WHAT YOU WILL DO: Write out exactly the lines below that run from the one containing "shortest interfacial H–Ru" through the one containing "d_B–F of the adsorbed species: 1.34 Å", both included, with no other lines.

DATASET RECORDS:
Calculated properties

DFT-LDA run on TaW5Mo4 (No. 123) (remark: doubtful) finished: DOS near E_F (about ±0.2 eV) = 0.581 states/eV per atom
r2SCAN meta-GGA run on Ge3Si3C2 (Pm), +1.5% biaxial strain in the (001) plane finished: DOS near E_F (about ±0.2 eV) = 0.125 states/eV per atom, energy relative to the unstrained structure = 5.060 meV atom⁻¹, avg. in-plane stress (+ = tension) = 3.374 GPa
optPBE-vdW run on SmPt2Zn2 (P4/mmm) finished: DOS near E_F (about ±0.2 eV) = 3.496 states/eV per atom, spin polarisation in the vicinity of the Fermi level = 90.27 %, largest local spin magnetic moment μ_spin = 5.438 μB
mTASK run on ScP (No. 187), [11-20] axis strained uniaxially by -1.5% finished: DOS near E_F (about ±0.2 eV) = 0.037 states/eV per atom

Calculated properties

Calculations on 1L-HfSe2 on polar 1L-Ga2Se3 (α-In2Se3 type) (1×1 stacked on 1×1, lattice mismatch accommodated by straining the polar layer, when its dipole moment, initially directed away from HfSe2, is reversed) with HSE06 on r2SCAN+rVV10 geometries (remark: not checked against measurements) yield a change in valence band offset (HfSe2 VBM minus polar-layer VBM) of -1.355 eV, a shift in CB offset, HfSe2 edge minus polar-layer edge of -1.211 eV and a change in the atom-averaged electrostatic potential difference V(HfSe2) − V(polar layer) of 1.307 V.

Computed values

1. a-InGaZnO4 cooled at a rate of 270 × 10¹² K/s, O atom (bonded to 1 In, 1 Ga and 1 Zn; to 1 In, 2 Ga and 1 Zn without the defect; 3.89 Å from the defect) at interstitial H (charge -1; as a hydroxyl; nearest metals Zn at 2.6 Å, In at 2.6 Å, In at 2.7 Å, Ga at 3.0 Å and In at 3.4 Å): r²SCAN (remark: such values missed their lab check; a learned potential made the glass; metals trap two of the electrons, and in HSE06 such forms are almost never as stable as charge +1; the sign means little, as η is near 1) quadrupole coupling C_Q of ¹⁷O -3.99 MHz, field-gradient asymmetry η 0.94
==
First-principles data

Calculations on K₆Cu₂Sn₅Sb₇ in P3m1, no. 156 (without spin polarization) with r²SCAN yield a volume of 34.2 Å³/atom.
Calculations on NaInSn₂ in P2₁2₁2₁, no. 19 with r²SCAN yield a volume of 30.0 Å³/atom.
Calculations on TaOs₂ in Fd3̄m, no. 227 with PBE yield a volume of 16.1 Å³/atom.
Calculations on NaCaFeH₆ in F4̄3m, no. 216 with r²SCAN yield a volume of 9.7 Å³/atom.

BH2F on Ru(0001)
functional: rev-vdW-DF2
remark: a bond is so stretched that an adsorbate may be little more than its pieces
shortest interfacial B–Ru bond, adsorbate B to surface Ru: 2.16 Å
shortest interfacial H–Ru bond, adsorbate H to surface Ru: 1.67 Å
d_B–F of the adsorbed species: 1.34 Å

THE COMPLETED TASK:
shortest interfacial H–Ru bond, adsorbate H to surface Ru: 1.67 Å
d_B–F of the adsorbed species: 1.34 Å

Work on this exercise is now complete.